#### PROBLEM TO SOLVE:
Exact copies of the lines from the line containing "Al 11.074 0.901 9.413" through the last line of the entries below are the whole answer.

#### RECORDS SHOWN:

Relaxed structures: V3WAl2C2

Films of V3WAl2C2 with (11-20) faces were cut to different thicknesses. Each has the bulk's composition, and bare surfaces. The in-plane lattice was held at the bulk's, and all atoms relaxed.

The (11-20) surface of V3WAl2C2 (P3m1), 4.4 Å film, relaxed in r2SCAN:
24
Lattice="13.2056 0 0 0 5.0587 0 0 0 15.9127" pbc="T T F"
C 1.123 4.201 6.434
C 7.807 4.216 6.488
Al 11.066 1.017 6.607
Al 4.543 2.361 6.589
W 2.431 0.636 6.739
V 6.586 0.605 6.796
V 9.016 2.763 6.792
V 13.095 2.762 6.79
V 0.008 0.046 7.956
V 8.888 0.041 7.956
C 1.086 1.667 7.956
C 7.798 1.687 7.956
W 2.325 3.292 7.956
V 6.705 3.337 7.956
Al 11.059 3.723 7.956
Al 4.53 4.731 7.956
V 6.586 0.605 9.117
V 9.016 2.763 9.121
V 13.095 2.762 9.123
W 2.431 0.636 9.174
Al 11.066 1.017 9.306
Al 4.543 2.361 9.324
C 7.807 4.216 9.424
C 1.123 4.201 9.479

The (11-20) surface of V3WAl2C2 (P3m1), 4.4 Å film, relaxed in PBEsol:
24
Lattice="13.1287 0 0 0 5.0448 0 0 0 15.9127" pbc="T T F"
C 1.116 4.192 6.43
C 7.757 4.207 6.496
Al 11.006 0.987 6.605
Al 4.514 2.387 6.579
W 2.392 0.653 6.704
V 6.546 0.617 6.802
V 8.96 2.745 6.803
V 13.045 2.722 6.782
V 0.019 0.023 7.956
V 8.833 0.033 7.956
C 1.1 1.658 7.956
C 7.748 1.683 7.956
W 2.311 3.302 7.956
V 6.662 3.338 7.956
Al 11.01 3.676 7.956
Al 4.484 4.761 7.956
V 6.546 0.617 9.111
V 8.96 2.745 9.11
V 13.045 2.722 9.131
W 2.392 0.653 9.208
Al 11.006 0.987 9.308
Al 4.514 2.387 9.333
C 7.757 4.207 9.416
C 1.116 4.192 9.483

The (11-20) surface of V3WAl2C2 (P3m1), 5.8 Å film, relaxed in r2SCAN:
32
Lattice="13.2056 0 0 0 5.0587 0 0 0 17.369" pbc="T T F"
C 1.124 4.265 6.365
C 7.805 4.217 6.461
Al 11.069 0.92 6.63
Al 4.536 2.481 6.555
V 13.159 2.752 6.614
V 6.567 0.607 6.728
W 2.447 0.697 6.699
V 9.005 2.737 6.733
C 1.051 1.677 7.871
C 7.785 1.67 7.875
W 2.295 3.321 7.901
V 6.722 3.349 7.924
V 0.043 5.053 7.913
V 8.867 0.009 7.951
Al 11.087 3.532 8.004
Al 4.523 4.868 8.048
Al 4.523 2.339 9.321
V 6.722 0.82 9.445
Al 11.087 1.003 9.365
V 8.867 2.539 9.418
W 2.295 0.792 9.468
V 0.043 2.523 9.456
C 1.051 4.207 9.498
C 7.785 4.199 9.494
V 9.005 0.208 10.636
V 6.567 3.136 10.641
W 2.447 3.226 10.67
Al 11.069 3.449 10.739
V 13.159 0.222 10.755
Al 4.536 5.01 10.814
C 7.805 1.688 10.908
C 1.124 1.735 11.004

The (11-20) surface of V3WAl2C2 (P3m1), 5.8 Å film, relaxed in PBEsol:
32
Lattice="13.1287 0 0 0 5.0448 0 0 0 17.369" pbc="T T F"
C 1.104 4.247 6.381
C 7.758 4.202 6.476
Al 11.004 0.901 6.627
Al 4.514 2.481 6.558
V 13.096 2.709 6.612
V 6.555 0.63 6.719
W 2.396 0.72 6.675
V 8.94 2.709 6.723
C 1.058 1.672 7.899
C 7.745 1.667 7.897
W 2.283 3.326 7.9
V 6.686 3.342 7.938
V 0.038 5.042 7.932
V 8.817 0.002 7.957
Al 11.025 3.495 7.987
Al 4.497 4.893 8.012
V 6.686 0.819 9.431
Al 11.025 0.973 9.382
Al 4.497 2.371 9.357
V 0.038 2.52 9.437
V 8.817 2.524 9.412
W 2.283 0.804 9.469
C 1.058 4.195 9.47
C 7.745 4.189 9.472
V 8.94 0.186 10.646
V 6.555 3.153 10.65
W 2.396 3.243 10.694
Al 11.004 3.424 10.742
V 13.096 0.187 10.757
Al 4.514 5.004 10.811
C 7.758 1.68 10.893
C 1.104 1.725 10.988

The (11-20) surface of V3WAl2C2 (P3m1), 7.3 Å film, relaxed in r2SCAN:
40
Lattice="13.2056 0 0 0 5.0587 0 0 0 18.8253" pbc="T T F"
C 1.156 4.242 6.318
C 7.803 4.212 6.473
Al 4.544 2.463 6.606
V 13.13 2.8 6.646
V 6.573 0.603 6.734
W 2.453 0.681 6.666
Al 11.071 0.925 6.687
V 9.008 2.742 6.748
C 1.073 1.682 7.827
V 8.891 0.001 7.938
C 7.783 1.677 7.878
W 2.309 3.353 7.888
V 6.693 3.364 7.921
V 0.037 5.034 7.881
Al 11.076 3.502 8.023
Al 4.52 4.933 8.022
W 2.281 0.833 9.413
V 6.713 0.823 9.413
Al 11.074 0.901 9.413
Al 4.518 2.435 9.413
V 0.041 2.51 9.413
V 8.871 2.528 9.413
C 1.08 4.196 9.413
C 7.793 4.206 9.413
Al 11.076 3.502 10.802
Al 4.52 4.933 10.803
V 8.891 0.001 10.888
C 7.783 1.677 10.947
W 2.309 3.353 10.937
V 6.693 3.364 10.905
V 0.037 5.034 10.944
C 1.073 1.682 10.998
V 6.573 0.603 12.092
Al 11.071 0.925 12.138
V 9.008 2.742 12.077
W 2.453 0.681 12.159
Al 4.544 2.463 12.22
V 13.13 2.8 12.18
C 7.803 4.212 12.352
C 1.156 4.242 12.507

The (11-20) surface of V3WAl2C2 (P3m1), 7.3 Å film, relaxed in PBEsol:
40
Lattice="13.1287 0 0 0 5.0448 0 0 0 18.8253" pbc="T T F"
C 1.128 4.234 6.345
C 7.759 4.201 6.486
Al 4.521 2.479 6.589
V 13.07 2.754 6.635
V 6.56 0.628 6.719
W 2.416 0.699 6.661
Al 11.004 0.903 6.668
V 8.937 2.713 6.729
V 8.838 0.003 7.947
C 1.065 1.677 7.855
C 7.744 1.672 7.897
W 2.293 3.346 7.896
V 6.662 3.35 7.934
V 0.031 5.028 7.901
Al 11.011 3.467 8.006
Al 4.503 4.94 8.002
W 2.27 0.832 9.413
V 6.686 0.829 9.413
Al 11.007 0.885 9.413
Al 4.502 2.447 9.413
V 0.038 2.501 9.413
V 8.816 2.514 9.413
C 1.072 4.186 9.413
C 7.751 4.195 9.413
Al 11.011 3.467 10.819
Al 4.503 4.94 10.823
V 8.838 0.003 10.878
C 7.744 1.672 10.928
W 2.293 3.346 10.929
V 6.662 3.35 10.892
V 0.031 5.028 10.925
C 1.065 1.677 10.97
V 6.56 0.628 12.107
V 8.937 2.713 12.096
W 2.416 0.699 12.164
Al 11.004 0.903 12.158
Al 4.521 2.479 12.236
V 13.07 2.754 12.19
C 7.759 4.201 12.339
C 1.128 4.234 12.48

#### ANSWER AREA:
Al 11.074 0.901 9.413
Al 4.518 2.435 9.413
V 0.041 2.51 9.413
V 8.871 2.528 9.413
C 1.08 4.196 9.413
C 7.793 4.206 9.413
Al 11.076 3.502 10.802
Al 4.52 4.933 10.803
V 8.891 0.001 10.888
C 7.783 1.677 10.947
W 2.309 3.353 10.937
V 6.693 3.364 10.905
V 0.037 5.034 10.944
C 1.073 1.682 10.998
V 6.573 0.603 12.092
Al 11.071 0.925 12.138
V 9.008 2.742 12.077
W 2.453 0.681 12.159
Al 4.544 2.463 12.22
V 13.13 2.8 12.18
C 7.803 4.212 12.352
C 1.156 4.242 12.507

The (11-20) surface of V3WAl2C2 (P3m1), 7.3 Å film, relaxed in PBEsol:
40
Lattice="13.1287 0 0 0 5.0448 0 0 0 18.8253" pbc="T T F"
C 1.128 4.234 6.345
C 7.759 4.201 6.486
Al 4.521 2.479 6.589
V 13.07 2.754 6.635
V 6.56 0.628 6.719
W 2.416 0.699 6.661
Al 11.004 0.903 6.668
V 8.937 2.713 6.729
V 8.838 0.003 7.947
C 1.065 1.677 7.855
C 7.744 1.672 7.897
W 2.293 3.346 7.896
V 6.662 3.35 7.934
V 0.031 5.028 7.901
Al 11.011 3.467 8.006
Al 4.503 4.94 8.002
W 2.27 0.832 9.413
V 6.686 0.829 9.413
Al 11.007 0.885 9.413
Al 4.502 2.447 9.413
V 0.038 2.501 9.413
V 8.816 2.514 9.413
C 1.072 4.186 9.413
C 7.751 4.195 9.413
Al 11.011 3.467 10.819
Al 4.503 4.94 10.823
V 8.838 0.003 10.878
C 7.744 1.672 10.928
W 2.293 3.346 10.929
V 6.662 3.35 10.892
V 0.031 5.028 10.925
C 1.065 1.677 10.97
V 6.56 0.628 12.107
V 8.937 2.713 12.096
W 2.416 0.699 12.164
Al 11.004 0.903 12.158
Al 4.521 2.479 12.236
V 13.07 2.754 12.19
C 7.759 4.201 12.339
C 1.128 4.234 12.48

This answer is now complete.